#### TASK DESCRIPTION
Which lines below fall between the one containing "Hf 1.822 1.849 20.482" and the one containing "P 2.955 5.132 25.064"? Repeat them exactly, counting both of those lines, and add nothing else.

*** DATA SUPPLIED ***

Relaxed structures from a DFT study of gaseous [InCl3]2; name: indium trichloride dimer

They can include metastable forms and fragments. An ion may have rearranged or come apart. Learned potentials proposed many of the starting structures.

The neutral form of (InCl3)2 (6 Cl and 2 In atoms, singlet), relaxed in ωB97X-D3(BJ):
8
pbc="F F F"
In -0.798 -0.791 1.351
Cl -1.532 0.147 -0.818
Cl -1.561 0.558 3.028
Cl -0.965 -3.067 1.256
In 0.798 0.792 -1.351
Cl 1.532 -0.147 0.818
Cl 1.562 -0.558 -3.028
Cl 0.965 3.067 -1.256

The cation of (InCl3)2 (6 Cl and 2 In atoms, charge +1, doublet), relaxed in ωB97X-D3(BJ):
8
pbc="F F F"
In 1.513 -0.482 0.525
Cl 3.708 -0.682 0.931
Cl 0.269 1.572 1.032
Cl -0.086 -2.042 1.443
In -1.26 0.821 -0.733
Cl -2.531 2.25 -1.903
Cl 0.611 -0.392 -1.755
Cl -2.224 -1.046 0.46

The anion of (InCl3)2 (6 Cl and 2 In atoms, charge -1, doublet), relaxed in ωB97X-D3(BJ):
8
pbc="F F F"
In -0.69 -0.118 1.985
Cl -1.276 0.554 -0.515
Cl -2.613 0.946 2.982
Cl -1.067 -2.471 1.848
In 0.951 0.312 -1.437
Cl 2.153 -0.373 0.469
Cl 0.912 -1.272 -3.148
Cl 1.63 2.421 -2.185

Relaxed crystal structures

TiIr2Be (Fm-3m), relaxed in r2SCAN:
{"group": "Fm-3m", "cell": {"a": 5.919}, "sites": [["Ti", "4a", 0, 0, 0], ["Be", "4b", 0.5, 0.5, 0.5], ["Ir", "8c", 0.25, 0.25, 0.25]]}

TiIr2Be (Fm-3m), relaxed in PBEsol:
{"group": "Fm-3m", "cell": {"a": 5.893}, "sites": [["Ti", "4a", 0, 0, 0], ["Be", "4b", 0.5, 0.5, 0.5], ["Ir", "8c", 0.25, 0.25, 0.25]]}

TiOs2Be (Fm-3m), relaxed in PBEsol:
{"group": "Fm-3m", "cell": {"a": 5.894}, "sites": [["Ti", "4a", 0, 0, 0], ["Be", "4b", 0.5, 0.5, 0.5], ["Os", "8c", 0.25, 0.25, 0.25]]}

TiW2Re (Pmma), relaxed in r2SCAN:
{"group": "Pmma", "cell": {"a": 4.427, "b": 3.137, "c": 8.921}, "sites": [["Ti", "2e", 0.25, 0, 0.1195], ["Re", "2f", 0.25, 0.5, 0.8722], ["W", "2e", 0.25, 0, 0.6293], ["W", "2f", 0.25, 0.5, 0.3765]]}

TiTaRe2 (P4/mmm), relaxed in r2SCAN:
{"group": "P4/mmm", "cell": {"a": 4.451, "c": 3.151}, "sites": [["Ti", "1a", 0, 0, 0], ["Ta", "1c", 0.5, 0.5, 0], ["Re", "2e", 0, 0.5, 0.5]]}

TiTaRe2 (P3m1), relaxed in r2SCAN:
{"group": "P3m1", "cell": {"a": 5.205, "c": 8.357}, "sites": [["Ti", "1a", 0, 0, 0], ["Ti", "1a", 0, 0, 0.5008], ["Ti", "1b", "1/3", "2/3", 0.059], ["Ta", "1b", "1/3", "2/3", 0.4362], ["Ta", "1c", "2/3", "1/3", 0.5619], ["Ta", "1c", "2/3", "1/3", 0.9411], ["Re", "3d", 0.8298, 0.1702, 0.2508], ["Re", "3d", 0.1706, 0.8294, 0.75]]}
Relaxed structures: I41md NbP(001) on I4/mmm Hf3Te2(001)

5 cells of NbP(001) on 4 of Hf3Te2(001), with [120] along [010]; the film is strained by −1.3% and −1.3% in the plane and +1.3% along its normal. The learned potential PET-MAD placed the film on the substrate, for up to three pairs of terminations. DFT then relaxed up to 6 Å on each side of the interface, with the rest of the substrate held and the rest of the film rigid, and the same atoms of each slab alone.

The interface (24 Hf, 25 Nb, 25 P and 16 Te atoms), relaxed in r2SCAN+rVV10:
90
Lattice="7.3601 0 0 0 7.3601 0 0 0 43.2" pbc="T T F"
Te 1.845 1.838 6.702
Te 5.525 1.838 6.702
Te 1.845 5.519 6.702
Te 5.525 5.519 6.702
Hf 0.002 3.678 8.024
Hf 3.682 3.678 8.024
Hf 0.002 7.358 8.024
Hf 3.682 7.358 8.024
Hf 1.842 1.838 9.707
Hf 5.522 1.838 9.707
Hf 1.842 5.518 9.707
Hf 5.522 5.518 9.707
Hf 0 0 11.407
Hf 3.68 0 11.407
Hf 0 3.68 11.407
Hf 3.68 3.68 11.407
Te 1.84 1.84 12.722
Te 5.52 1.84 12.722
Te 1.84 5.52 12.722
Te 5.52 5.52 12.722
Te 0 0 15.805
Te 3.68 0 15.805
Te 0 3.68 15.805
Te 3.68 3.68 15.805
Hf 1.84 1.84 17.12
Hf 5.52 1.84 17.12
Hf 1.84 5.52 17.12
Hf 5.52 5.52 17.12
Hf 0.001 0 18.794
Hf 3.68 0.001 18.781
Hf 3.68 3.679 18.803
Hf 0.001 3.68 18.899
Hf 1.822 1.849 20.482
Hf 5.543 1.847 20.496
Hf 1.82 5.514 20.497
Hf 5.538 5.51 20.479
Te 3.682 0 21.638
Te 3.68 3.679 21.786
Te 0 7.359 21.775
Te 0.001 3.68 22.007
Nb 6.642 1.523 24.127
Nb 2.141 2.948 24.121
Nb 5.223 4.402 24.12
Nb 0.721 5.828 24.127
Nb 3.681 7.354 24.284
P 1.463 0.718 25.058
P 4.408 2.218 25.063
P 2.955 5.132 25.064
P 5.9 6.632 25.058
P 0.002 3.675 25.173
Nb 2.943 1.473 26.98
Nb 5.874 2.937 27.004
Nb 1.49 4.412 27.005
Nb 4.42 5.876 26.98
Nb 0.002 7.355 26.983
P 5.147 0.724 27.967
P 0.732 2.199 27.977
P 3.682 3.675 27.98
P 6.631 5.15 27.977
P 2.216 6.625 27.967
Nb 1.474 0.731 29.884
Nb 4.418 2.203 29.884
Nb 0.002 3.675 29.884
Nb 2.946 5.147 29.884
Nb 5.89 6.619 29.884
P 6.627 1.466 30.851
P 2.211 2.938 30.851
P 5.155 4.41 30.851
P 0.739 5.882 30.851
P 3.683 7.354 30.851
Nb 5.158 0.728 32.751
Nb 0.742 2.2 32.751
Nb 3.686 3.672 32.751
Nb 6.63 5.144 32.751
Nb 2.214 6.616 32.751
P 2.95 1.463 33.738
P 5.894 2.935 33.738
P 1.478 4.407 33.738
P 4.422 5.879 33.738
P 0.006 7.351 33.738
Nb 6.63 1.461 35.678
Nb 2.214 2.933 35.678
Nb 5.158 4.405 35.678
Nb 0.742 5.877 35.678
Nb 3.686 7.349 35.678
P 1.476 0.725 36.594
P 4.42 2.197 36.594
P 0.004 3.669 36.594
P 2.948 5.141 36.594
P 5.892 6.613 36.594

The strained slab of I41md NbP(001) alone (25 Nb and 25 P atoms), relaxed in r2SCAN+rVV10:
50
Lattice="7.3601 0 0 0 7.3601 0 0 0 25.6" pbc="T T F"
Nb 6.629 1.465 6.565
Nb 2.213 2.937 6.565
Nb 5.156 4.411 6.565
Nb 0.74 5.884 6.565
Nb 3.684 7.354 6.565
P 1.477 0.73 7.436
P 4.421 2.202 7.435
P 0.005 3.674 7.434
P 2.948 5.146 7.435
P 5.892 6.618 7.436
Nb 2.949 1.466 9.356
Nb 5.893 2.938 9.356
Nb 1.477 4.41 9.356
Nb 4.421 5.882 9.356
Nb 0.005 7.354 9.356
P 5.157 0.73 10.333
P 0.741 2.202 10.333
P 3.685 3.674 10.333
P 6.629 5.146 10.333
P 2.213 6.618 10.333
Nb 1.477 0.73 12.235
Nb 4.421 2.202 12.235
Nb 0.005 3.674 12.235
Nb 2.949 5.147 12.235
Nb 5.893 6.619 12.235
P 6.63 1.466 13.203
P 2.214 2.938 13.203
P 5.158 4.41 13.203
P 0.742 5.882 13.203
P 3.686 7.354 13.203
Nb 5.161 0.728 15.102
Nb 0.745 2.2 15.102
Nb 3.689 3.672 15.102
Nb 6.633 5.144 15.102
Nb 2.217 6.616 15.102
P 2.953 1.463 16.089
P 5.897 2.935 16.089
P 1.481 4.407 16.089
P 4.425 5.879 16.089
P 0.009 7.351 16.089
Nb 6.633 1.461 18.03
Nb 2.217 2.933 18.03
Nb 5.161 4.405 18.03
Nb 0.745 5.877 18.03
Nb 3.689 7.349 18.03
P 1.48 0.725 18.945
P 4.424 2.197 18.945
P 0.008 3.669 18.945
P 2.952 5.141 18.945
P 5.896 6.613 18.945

*** End of DATA SUPPLIED ***
*** DATA SUPPLIED ***

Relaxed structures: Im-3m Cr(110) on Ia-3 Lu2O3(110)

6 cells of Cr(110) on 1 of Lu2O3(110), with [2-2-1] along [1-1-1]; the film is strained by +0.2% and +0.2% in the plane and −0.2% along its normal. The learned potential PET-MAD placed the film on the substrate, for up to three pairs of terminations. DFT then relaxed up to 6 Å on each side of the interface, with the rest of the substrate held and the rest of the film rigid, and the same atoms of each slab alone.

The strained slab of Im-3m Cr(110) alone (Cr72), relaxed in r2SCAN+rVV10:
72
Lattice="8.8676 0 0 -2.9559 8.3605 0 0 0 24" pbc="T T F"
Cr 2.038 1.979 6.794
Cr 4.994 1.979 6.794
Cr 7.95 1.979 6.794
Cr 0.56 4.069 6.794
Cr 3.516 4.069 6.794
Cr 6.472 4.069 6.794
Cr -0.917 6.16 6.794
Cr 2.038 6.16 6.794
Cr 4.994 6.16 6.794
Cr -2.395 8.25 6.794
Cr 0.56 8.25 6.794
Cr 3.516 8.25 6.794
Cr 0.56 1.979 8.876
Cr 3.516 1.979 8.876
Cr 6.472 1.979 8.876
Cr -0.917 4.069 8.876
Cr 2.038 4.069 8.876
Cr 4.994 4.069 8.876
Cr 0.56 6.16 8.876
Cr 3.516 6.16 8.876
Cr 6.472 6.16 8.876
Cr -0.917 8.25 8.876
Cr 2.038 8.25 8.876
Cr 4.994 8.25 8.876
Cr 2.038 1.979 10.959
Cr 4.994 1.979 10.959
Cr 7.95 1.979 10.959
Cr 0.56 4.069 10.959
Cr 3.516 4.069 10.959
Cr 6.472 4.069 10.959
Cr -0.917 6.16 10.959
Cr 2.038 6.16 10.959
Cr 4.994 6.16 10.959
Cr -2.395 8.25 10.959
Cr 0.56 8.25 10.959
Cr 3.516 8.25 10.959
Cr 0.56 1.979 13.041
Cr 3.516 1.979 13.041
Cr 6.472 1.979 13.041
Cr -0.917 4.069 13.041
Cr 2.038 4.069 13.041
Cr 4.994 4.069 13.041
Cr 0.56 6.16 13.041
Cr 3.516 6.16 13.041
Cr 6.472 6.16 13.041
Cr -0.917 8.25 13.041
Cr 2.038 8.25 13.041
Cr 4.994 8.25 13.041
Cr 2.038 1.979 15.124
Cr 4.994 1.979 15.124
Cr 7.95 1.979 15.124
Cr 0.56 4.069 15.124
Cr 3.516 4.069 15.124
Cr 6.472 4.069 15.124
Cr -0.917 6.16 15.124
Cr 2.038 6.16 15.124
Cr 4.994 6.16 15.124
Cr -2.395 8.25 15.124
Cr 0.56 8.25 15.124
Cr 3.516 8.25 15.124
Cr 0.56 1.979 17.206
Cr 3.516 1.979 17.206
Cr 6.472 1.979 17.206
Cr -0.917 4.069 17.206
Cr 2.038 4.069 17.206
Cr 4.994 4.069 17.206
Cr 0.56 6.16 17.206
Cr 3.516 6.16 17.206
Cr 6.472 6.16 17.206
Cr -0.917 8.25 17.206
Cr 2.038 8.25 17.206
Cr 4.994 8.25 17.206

*** End of DATA SUPPLIED ***

#### ANSWER BOX
Hf 1.822 1.849 20.482
Hf 5.543 1.847 20.496
Hf 1.82 5.514 20.497
Hf 5.538 5.51 20.479
Te 3.682 0 21.638
Te 3.68 3.679 21.786
Te 0 7.359 21.775
Te 0.001 3.68 22.007
Nb 6.642 1.523 24.127
Nb 2.141 2.948 24.121
Nb 5.223 4.402 24.12
Nb 0.721 5.828 24.127
Nb 3.681 7.354 24.284
P 1.463 0.718 25.058
P 4.408 2.218 25.063
P 2.955 5.132 25.064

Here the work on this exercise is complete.